• [Directions for this task] Search the entries below for the word "adsorption", then copy each line in which it is found.

• [Records]

######

crystal & space group & case & method & workfunction [eV] \\
\hline
Ta₂WAl & P4/mmm & (1 1 0) slab, 9.4 Å film & GGA-PBEsol & 4.95 \\
Ta2CN & P3m1 & (11-20) surface, 8.1 Å film & r²SCAN & 4.17 \\
In₂GaP₂As & P-3m1 & (10-10) slab, 9.9 Å film & HSE & 4.17 \\
Nb₄Mo & - & slab model of the (110) surface, about 10 Å thick ({310} on the underlying cubic axes) & GGA-PBEsol & 3.78 \\
In3Ga2Te3Se2 & I4/mmm & (100) surface, 4.2 Å film & r²SCAN & 4.74 \\
YPdAs & Pnma & (1 0 0) slab, 13.9 Å film & r2SCAN+D3(BJ)-ATM & 2.55 \\
Pt₈In & I4/mmm & (1 0 0) slab, 8.4 Å film & HSE12s & 5.26 \\
TiRu₂Ni₃Al₄ & P4mm & (1 1 0) slab, 8.4 Å film & BLYP & 4.23 \\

With DFT (PBEsol), we obtain for the (010) surface of orthorhombic Pd5PtGe3 (space group No. 38) (17.3 Å film) a vacuum work function of 4.77 eV.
Within PET-OMat-S (machine-learned potential), Rb2CrBr4 (I4/mmm, No. 139) is found to have an E_f of -1.4 eV/atom. Within hybrid DFT (HSE06), Co2NiZnN (P4/mmm, No. 123) is found to have a magnetization M of 0.6 μB/atom.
Calculations on near-interfacial V_O in a stack of nitrided SiO2 on the polar basal planes of 4H-SiC (3.9 Å into the amorphous SiO2 from interface 1, the Si face, (0001), of 4H-SiC against nitrided SiO2, at a site bonded to 2 Si) with DFT (r2SCAN) (remark: one site in one model; not converged with the cell's size; the same calculation in HSE06 missed its lab check) yield an effective correlation energy U (charge +1) of -0.77 eV.
Calculations on NO2 adsorbate on the clean (111) surface of copper (coverage 1.14 per nm², intact) with r2SCAN+rVV10 yield a shortest bond from adsorbate O to surface Cu of 1.99 Å and a largest change in N-O bond length on adsorption of 0.058 Å.
Calculations on H2 adsorbed on amorphous SiO2 (4.1 OH per nm²) with Mo(NMe2)4 chemisorbed at a surface O-H site as O-Mo(NMe2)3* after loss of one dimethylamine molecule (1.45 nm² cell) with optB88-vdW//r2SCAN+rVV10 (remark: not checked against measurements; one patch of a glass that a learned potential made; the adsorbed molecule has a nearly broken bond; the slab has a lower form) yield a molecular adsorption energy (negative if bound) of -0.09 eV.
With detailed balance with unit sticking on r2SCAN+rVV10//rev-vdW-DF2, we obtain for the cyclic adsorbate C(CH2)CHCHCHCH on the Si termination of HfSi(210) (lattice constants a > c > b) (remark: the same calculation in rev-vdW-DF2 missed its lab check on binding energies) a log10 of the desorption rate constant in s⁻¹ (200 °C) of -8.7, a log10 of the desorption rate constant in s⁻¹ (300 °C) of -4.0 and a log10 of the desorption rate constant in s⁻¹ (400 °C) of -0.7.
Calculations on the aqueous cleavage of the Si-O bond of Si(OH)3-OSi(OH)3 (a cluster model of SiO2) by water (1 further explicit water, in pure water, associative path) with ωB97M-V/SMD//B3LYP-D4 (remark: this method missed its lab check) yield an electronic energy of the reactant complex relative to the separated reactants of -50.4 kJ/mol, an electronic energy of the first transition state relative to the separated reactants (Si-O forms) of -0.4 kJ/mol, an electronic energy of the intermediate relative to the separated reactants (adduct) of -4.6 kJ/mol, an electronic energy of the second transition state relative to the separated reactants (Si-O breaks and 2 H transfers) of 45.3 kJ/mol and an electronic energy of the product complex relative to the separated reactants of -30.5 kJ/mol.
With transition-state theory on optB88-vdW//r2SCAN+rVV10, we obtain for the reaction TiCl4 → TiCl3* + Cl* at a full inhibitor layer of bis(dimethylamino)dimethylsilane (bound by SiMe2(NMe2)2 → SiC4H12N* + C2H6N*; 1.1 per nm²), less one molecule per cell, on clean (100) surface of TiN (1.78 nm² cell, gas at 10 Pa) (remark: not checked against measurements; its electronic state is in doubt; the product can fall back, so it assumes a further step that takes 1 s; with estimated vibrations) a log10 of the net rate per site in s⁻¹, ignoring competing reactions (150 °C) of -11.0, a log10 of the net rate per site in s⁻¹, ignoring competing reactions (250 °C) of -8.8 and a log10 of the net rate per site in s⁻¹, ignoring competing reactions (350 °C) of -7.2.
Calculations on Si(OH)3-OSiH3 in water (before any attack on the bond shown by the dash) with ωB97M-V/SMD//B3LYP-D4 yield a Si-O Wiberg bond order (bond to the leaving group) of 0.72, an intrinsic atomic orbital charge on the central Si of 1.97 e, an intrinsic atomic orbital charge on the leaving O of -1.03 e, a HOMO energy of -11.136 eV and a LUMO energy (may be a diffuse state) of 0.590 eV.
Calculations on interstitial O in amorphous In-Ga-Zn oxide (In:Ga:Zn = 1:1:4) (at a site where it rests at charge 0 as a peroxide ion, with O bonded to Zn at 2.02 Å, Zn at 2.06 Å, In at 2.62 Å, and O bonded to Zn at 2.03 Å, Zn at 2.05 Å, Zn at 2.10 Å) with HISS (remark: a learned potential made the glass; not checked against measurements, and a related check on crystals missed; a single hole may be bound too weakly; one site in one model) yield a transition level below conduction band (0/-1) of 0.69 eV, a transition level below conduction band (-1/-2) of 1.36 eV, a transition level above valence band (0/-1) of 2.59 eV and a transition level above valence band (-1/-2) of 1.92 eV.
With rev-vdW-DF2//r2SCAN+rVV10, we obtain for the reaction Hf(CH3)3* + F* + CH4(g) → Hf(CH3)4* + HF(g) at a top Hf atom (originally bonded to 6 F) on HfF4(100) (1.52 nm² cell) (remark: not checked against measurements) a reaction energy of the ligand's uptake of 2.94 eV.
Calculations on sodium substituting for gallium (Na_Ga) in zinc-blende gallium(III) arsenide (charge -2, no free-carrier scattering, 1e20 defects/cm³) with PBEsol (partly with r2SCAN force constants) + T-matrix and Boltzmann transport (remark: the same calculation in r2SCAN missed its lab check on dopants that give free carriers; the defect's scattering is probably a little low; rough, as an atom is too loosely held to be harmonic) yield a mean phonon-defect scattering rate (0.5 THz) of 0.48 ns⁻¹, a mean phonon-defect scattering rate (1 THz) of 74 ns⁻¹, a mean phonon-defect scattering rate (1.5 THz) of 73 ns⁻¹, a mean phonon-defect scattering rate (2 THz) of 85 ns⁻¹, a mean phonon-defect scattering rate (3 THz) of 60 ns⁻¹ and a mean phonon-defect scattering rate (4 THz) of 33 ns⁻¹.
With r2SCAN+rVV10, we obtain for the layered hexagonal polymorph of AlN (kept unbuckled) with boron on 8.33% of all metal sites and every other basal plane left dopant-free (stress-free, Al44B4N48 cell) (remark: not checked against measurements) an energy relative to the wurtzite phase of 263.9 meV per formula unit.
Calculations on Pbca-phase Hf0.5Zr0.5O2:Al (Al on 6.25% of cation sites) with compensating vacancies on 1.56% and further uncompensated vacancies on 3.12% of O sites (stress-free, one quasi-random Hf15Zr15Al2O61 cell) with HSE06 on r2SCAN+rVV10 geometries (remark: not checked against measurements) yield a highest filled level relative to the polar Pca21 phase's (aligned at the anions) of 0.16 eV and a lowest empty level relative to the polar Pca21 phase's (aligned at the anions) of 0.08 eV.
With scalar-relativistic r2SCAN, we obtain for an isolated pair of neutral Cu and Zr atoms (lowest electronic state found) a highest occupied orbital energy (0.25 Å apart) of -4.61 eV, a highest occupied orbital energy (0.3 Å apart) of -4.54 eV, a highest occupied orbital energy (0.35 Å apart) of -3.19 eV, a highest occupied orbital energy (0.4 Å apart) of -3.29 eV, a highest occupied orbital energy (0.45 Å apart) of -2.68 eV and a highest occupied orbital energy (0.5 Å apart) of -3.38 eV.
With binary-encounter-Bethe (BEB) theory on Hartree-Fock orbitals with an ωB97M-V threshold, we obtain for gaseous ZrCpH (name: (cyclopentadienyl)hydridozirconium) (remark: not checked against measurements; Hartree-Fock's electronic state may differ from DFT's) a total electron-impact ionization cross section at 50 eV of 16.2 Å², a total electron-impact ionization cross section at 70 eV of 16.7 Å², a total electron-impact ionization cross section at 100 eV of 15.9 Å², a total electron-impact ionization cross section at 200 eV of 12.3 Å², a total electron-impact ionization cross section at 500 eV of 7.12 Å² and a total electron-impact ionization cross section at 1000 eV of 4.29 Å².
With transition-state theory on HSE06-D3(BJ)//r2SCAN+rVV10, we obtain for the reaction O-H* + O-Hf(C5H5)(NMe2)2* → (O)2Hf(C5H5)(NMe2)* + HNMe2 (later ligand exchange; following O-H* + HfCp(NMe2)3 → O-Hf(C5H5)(NMe2)2* + HNMe2; the grafted Hf is bonded to two O of the surface) on hydroxylated m-ZrO2(-111), OH_br density = 4.5 nm⁻² (br = bridging) (1.33 nm² cell) (remark: r2SCAN+rVV10 missed its lab check on barriers) a log10 of the rate constant of crossing the barrier in s⁻¹ (100 °C) of 7.6, a log10 of the rate constant of crossing the barrier in s⁻¹ (200 °C) of 8.6, a log10 of the rate constant of crossing the barrier in s⁻¹ (300 °C) of 9.2 and a log10 of the rate constant of crossing the barrier in s⁻¹ (400 °C) of 9.6.
With r2SCAN on r2SCAN+rVV10 geometries, we obtain for a C atom (in CH3; bonded to 3 H, and to Al and 2 Ni of the surface) of reacted InMe3 (split into C2H6In (on Al and Ni) and CH3 (on Al and Ni)) on bare NiAl (110) substrate (coverage 1.08 per nm²) (remark: other products may be lower) a Bader charge of C (ground state) of -0.65 e, a Bader charge of C (with the core hole, counting its charge) of -1.34 e and an adsorbate's gain of Bader electrons with the core hole (which overstates the charge transfer) of 0.57.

######

• [Solution]
Calculations on NO2 adsorbate on the clean (111) surface of copper (coverage 1.14 per nm², intact) with r2SCAN+rVV10 yield a shortest bond from adsorbate O to surface Cu of 1.99 Å and a largest change in N-O bond length on adsorption of 0.058 Å.
Calculations on H2 adsorbed on amorphous SiO2 (4.1 OH per nm²) with Mo(NMe2)4 chemisorbed at a surface O-H site as O-Mo(NMe2)3* after loss of one dimethylamine molecule (1.45 nm² cell) with optB88-vdW//r2SCAN+rVV10 (remark: not checked against measurements; one patch of a glass that a learned potential made; the adsorbed molecule has a nearly broken bond; the slab has a lower form) yield a molecular adsorption energy (negative if bound) of -0.09 eV.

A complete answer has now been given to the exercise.